#### Try it:
Among the lines below, a stretch begins at the one with "[LDA (VWN)] Nb3Te2" and ends at the one with "[HSE06] HfNb2Sn (space". Repeat that stretch exactly, ends included.

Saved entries
.....
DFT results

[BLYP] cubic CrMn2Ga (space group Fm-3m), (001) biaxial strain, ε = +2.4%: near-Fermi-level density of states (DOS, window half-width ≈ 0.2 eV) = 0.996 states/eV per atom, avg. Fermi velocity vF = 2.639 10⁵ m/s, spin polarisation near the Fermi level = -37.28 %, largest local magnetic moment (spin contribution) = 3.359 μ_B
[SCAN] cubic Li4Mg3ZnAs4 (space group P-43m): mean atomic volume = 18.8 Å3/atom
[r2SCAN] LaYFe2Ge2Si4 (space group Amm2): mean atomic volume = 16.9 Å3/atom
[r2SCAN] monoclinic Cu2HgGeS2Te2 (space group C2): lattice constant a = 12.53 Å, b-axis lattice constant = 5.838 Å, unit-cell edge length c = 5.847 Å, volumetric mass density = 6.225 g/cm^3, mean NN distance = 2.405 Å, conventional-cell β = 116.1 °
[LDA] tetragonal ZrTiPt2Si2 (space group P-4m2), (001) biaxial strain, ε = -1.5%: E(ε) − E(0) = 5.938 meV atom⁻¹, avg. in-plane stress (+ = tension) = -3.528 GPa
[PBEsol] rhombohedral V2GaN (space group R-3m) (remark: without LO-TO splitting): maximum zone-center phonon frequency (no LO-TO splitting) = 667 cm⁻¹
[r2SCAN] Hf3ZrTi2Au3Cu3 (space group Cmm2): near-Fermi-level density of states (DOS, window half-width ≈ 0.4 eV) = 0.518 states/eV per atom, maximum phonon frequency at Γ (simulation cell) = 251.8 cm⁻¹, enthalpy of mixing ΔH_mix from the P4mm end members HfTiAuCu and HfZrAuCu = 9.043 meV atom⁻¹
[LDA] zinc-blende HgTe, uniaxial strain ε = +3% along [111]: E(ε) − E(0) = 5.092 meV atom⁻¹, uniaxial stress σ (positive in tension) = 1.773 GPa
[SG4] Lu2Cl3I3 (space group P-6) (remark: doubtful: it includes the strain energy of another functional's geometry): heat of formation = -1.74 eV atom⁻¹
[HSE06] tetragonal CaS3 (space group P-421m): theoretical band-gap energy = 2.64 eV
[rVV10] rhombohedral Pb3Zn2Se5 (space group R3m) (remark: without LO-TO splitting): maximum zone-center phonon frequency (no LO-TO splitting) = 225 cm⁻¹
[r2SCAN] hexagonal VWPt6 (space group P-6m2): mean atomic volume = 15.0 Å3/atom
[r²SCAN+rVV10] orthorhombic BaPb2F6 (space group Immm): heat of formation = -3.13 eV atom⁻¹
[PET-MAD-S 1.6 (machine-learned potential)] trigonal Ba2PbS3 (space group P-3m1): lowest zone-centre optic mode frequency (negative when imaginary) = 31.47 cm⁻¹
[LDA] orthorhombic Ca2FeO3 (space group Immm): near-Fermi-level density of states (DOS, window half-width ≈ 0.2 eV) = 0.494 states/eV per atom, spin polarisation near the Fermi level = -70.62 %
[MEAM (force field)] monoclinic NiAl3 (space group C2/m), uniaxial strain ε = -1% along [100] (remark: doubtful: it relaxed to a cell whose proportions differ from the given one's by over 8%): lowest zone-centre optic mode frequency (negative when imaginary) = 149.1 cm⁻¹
.....
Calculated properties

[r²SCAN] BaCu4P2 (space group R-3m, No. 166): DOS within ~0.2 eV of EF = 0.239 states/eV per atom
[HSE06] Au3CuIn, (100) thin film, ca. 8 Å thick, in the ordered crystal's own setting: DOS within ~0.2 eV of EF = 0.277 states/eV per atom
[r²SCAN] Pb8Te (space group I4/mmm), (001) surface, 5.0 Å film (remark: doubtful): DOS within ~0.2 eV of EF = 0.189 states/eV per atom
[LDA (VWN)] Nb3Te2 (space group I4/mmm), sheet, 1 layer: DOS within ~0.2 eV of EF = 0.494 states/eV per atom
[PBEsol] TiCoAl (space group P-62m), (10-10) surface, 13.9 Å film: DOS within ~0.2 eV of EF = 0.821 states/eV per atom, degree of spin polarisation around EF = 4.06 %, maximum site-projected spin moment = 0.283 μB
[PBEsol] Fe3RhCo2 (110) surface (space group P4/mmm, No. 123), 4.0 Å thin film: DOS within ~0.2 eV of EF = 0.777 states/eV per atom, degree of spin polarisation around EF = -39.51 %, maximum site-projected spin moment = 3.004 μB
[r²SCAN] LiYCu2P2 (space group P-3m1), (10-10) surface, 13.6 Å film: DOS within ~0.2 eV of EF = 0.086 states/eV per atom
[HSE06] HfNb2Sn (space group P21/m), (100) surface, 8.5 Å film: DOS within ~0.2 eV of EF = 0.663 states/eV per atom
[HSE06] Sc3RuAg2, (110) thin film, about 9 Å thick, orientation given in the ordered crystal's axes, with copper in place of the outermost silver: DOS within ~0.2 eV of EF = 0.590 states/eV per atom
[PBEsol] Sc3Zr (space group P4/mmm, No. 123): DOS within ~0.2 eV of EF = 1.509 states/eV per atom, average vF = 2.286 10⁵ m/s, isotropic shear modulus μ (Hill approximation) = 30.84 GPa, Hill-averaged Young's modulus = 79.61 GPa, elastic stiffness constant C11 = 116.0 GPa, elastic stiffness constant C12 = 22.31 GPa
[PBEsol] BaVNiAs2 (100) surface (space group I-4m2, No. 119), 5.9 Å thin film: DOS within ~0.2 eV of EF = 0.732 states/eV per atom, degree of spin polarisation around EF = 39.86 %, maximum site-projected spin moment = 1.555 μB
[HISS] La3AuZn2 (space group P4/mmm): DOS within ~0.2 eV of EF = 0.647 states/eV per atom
.....
#### Answer area:
[LDA (VWN)] Nb3Te2 (space group I4/mmm), sheet, 1 layer: DOS within ~0.2 eV of EF = 0.494 states/eV per atom
[PBEsol] TiCoAl (space group P-62m), (10-10) surface, 13.9 Å film: DOS within ~0.2 eV of EF = 0.821 states/eV per atom, degree of spin polarisation around EF = 4.06 %, maximum site-projected spin moment = 0.283 μB
[PBEsol] Fe3RhCo2 (110) surface (space group P4/mmm, No. 123), 4.0 Å thin film: DOS within ~0.2 eV of EF = 0.777 states/eV per atom, degree of spin polarisation around EF = -39.51 %, maximum site-projected spin moment = 3.004 μB
[r²SCAN] LiYCu2P2 (space group P-3m1), (10-10) surface, 13.6 Å film: DOS within ~0.2 eV of EF = 0.086 states/eV per atom
[HSE06] HfNb2Sn (space group P21/m), (100) surface, 8.5 Å film: DOS within ~0.2 eV of EF = 0.663 states/eV per atom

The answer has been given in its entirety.